TRY IT. Reproduce the entries below exactly, but only from the line containing "A: The hole" to the line containing "A: The free", inclusive.

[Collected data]
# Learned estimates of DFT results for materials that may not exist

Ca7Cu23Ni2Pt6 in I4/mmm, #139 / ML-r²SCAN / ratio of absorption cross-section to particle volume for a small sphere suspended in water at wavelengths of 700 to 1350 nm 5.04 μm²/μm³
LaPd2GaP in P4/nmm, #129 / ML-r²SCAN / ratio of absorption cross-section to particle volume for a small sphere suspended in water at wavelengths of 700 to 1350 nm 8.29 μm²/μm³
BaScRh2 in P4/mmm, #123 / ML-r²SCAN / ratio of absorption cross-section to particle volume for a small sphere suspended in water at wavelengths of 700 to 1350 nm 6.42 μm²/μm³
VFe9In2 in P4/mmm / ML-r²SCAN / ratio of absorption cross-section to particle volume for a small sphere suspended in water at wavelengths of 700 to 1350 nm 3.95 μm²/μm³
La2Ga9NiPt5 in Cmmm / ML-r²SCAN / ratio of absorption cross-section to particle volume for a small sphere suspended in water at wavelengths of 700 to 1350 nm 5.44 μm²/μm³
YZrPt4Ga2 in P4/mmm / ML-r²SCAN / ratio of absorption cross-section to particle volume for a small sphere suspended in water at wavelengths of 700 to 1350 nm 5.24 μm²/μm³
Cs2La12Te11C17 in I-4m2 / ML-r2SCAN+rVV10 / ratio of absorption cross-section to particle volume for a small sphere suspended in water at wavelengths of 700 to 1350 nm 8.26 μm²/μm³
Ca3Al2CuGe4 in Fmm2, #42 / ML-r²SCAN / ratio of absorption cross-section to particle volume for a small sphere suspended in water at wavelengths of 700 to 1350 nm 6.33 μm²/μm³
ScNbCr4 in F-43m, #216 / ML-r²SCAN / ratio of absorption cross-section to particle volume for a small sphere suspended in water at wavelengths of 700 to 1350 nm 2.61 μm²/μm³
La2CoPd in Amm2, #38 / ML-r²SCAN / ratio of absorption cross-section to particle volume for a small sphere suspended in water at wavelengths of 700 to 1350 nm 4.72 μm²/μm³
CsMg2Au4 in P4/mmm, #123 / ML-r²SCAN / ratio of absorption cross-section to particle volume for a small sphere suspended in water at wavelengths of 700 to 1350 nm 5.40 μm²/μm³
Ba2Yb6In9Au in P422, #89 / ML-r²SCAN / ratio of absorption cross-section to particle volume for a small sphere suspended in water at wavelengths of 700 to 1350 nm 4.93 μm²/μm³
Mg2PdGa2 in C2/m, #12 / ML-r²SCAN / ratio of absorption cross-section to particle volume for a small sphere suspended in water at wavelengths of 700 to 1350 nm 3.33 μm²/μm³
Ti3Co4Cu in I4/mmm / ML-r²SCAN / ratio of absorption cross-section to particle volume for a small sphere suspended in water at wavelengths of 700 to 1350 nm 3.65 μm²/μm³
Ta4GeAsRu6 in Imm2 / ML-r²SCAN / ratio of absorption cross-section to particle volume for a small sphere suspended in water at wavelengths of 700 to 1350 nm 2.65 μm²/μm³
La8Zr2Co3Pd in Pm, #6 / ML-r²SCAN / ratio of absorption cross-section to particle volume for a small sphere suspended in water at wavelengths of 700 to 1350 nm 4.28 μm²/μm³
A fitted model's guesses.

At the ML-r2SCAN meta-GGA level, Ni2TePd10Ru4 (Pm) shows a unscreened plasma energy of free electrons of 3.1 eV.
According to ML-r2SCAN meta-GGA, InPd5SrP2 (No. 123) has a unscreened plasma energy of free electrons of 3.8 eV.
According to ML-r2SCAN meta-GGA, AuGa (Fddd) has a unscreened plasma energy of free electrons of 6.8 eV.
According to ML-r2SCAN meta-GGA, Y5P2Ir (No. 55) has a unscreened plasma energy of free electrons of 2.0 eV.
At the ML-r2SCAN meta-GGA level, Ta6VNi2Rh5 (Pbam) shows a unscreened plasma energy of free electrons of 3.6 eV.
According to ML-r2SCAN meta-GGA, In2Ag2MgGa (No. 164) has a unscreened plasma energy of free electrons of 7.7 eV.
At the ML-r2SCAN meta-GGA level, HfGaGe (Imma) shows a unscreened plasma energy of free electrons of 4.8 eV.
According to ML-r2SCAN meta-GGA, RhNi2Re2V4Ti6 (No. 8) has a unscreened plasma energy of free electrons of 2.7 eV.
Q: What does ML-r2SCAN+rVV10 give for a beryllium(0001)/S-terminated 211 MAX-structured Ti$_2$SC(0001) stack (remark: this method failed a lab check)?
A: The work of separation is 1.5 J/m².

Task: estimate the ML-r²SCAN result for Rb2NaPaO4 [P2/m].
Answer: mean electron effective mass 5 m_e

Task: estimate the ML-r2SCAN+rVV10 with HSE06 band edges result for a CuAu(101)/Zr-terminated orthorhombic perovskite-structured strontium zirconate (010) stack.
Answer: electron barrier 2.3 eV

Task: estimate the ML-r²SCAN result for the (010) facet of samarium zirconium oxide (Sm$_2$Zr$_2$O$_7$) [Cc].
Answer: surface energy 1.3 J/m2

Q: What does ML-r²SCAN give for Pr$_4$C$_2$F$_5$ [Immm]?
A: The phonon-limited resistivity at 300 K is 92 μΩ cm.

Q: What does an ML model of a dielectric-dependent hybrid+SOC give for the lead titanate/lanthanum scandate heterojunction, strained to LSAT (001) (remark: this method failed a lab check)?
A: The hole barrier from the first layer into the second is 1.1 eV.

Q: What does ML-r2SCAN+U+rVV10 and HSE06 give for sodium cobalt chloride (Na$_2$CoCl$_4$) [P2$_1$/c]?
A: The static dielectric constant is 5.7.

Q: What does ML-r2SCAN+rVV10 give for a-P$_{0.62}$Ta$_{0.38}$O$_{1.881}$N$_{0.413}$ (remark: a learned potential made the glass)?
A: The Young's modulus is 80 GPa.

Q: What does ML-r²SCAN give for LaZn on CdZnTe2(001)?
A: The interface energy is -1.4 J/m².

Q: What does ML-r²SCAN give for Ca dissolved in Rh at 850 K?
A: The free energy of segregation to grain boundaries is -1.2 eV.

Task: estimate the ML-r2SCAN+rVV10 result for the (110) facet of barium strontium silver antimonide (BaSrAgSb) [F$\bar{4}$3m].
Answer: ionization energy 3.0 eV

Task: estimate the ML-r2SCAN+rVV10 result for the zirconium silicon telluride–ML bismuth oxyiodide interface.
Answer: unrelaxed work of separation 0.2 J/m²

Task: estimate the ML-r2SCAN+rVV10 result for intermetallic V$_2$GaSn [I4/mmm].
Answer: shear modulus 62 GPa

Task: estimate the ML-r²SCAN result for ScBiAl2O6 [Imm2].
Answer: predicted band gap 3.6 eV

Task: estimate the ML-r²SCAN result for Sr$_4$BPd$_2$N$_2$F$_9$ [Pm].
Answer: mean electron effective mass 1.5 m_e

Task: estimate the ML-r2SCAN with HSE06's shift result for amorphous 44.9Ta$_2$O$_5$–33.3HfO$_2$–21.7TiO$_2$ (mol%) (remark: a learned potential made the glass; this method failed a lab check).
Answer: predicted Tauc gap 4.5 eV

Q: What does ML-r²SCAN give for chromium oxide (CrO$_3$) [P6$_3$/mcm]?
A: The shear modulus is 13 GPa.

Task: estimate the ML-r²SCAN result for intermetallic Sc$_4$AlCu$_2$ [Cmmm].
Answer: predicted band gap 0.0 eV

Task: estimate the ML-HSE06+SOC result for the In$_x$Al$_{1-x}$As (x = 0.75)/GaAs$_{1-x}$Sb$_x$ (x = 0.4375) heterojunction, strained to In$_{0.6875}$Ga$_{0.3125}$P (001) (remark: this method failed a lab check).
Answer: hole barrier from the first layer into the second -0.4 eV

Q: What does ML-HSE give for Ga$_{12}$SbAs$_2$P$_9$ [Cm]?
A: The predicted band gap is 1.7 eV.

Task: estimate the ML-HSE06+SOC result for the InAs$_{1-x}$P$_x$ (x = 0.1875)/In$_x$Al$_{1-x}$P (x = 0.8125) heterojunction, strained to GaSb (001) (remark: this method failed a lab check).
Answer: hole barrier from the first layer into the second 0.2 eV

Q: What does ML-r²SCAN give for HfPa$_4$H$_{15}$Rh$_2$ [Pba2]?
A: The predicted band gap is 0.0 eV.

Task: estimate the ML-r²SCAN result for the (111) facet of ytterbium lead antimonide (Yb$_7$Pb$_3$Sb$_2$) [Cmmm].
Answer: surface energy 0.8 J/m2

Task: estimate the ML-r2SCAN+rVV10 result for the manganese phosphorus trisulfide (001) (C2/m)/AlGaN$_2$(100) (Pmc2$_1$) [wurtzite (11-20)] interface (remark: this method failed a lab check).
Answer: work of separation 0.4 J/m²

TASK RESPONSE.
A: The hole barrier from the first layer into the second is 1.1 eV.

Q: What does ML-r2SCAN+U+rVV10 and HSE06 give for sodium cobalt chloride (Na$_2$CoCl$_4$) [P2$_1$/c]?
A: The static dielectric constant is 5.7.

Q: What does ML-r2SCAN+rVV10 give for a-P$_{0.62}$Ta$_{0.38}$O$_{1.881}$N$_{0.413}$ (remark: a learned potential made the glass)?
A: The Young's modulus is 80 GPa.

Q: What does ML-r²SCAN give for LaZn on CdZnTe2(001)?
A: The interface energy is -1.4 J/m².

Q: What does ML-r²SCAN give for Ca dissolved in Rh at 850 K?
A: The free energy of segregation to grain boundaries is -1.2 eV.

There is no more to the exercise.